TASK PROMPT
Which lines run from the start of the data below to the line containing "A Ge-for-As substitution"? Set them down exactly, with none added.

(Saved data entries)
------------------------------------
W substituting for Y in Y2Si2O7 in P21/m (1 in 8) was studied in DFT-r2SCAN, where its theoretical HOMO-LUMO gap equals 2.343 eV.
A Ge-for-As substitution (GeAs) in ordered In0.5Ga0.5As0.5Sb0.5 in I212121 (12.5% Ge) was studied in DFT-PBEsol, where its theoretical HOMO-LUMO gap equals 0.000 eV.
Within WC, a Sn-for-Sb substitution (SnSb) (site 2 of 2) in ordered In0.75Ga0.25P0.5Sb0.5 in P1 (1 in 8) is found to have a theoretical HOMO-LUMO gap of 0.000 eV.
Pb3SnS4 in R-3m was studied in DFT-PBEsol, where its theoretical HOMO-LUMO gap equals 0.061 eV.
Within LAK, Pb substituting for Ga (site 2 of 2) in GaAlB2N4 in P3m1 (25% Pb) is found to have a theoretical HOMO-LUMO gap of 0.000 eV.
Within optB88-vdW, a Li-for-vanadium substitution (Li_V) in zircon-type bismuth vanadate (1 in 6) is found to have a theoretical HOMO-LUMO gap of 0.981 eV.
Within DFT-HSE06, Ge substituting for Ga (site 1 of 4) in Ga4Al3As6Sb in R3m (1 in 12) is found to have a theoretical HOMO-LUMO gap of 0.000 eV.
A neutral As vacancy defect (VAs) (site 2 of 3) in Ga3AlNAs3 in Pmm2 (32-atom cell) was studied in DFT-r2SCAN, where its theoretical HOMO-LUMO gap equals 0.000 eV.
------------------------------------
RESULT BELOW
W substituting for Y in Y2Si2O7 in P21/m (1 in 8) was studied in DFT-r2SCAN, where its theoretical HOMO-LUMO gap equals 2.343 eV.
A Ge-for-As substitution (GeAs) in ordered In0.5Ga0.5As0.5Sb0.5 in I212121 (12.5% Ge) was studied in DFT-PBEsol, where its theoretical HOMO-LUMO gap equals 0.000 eV.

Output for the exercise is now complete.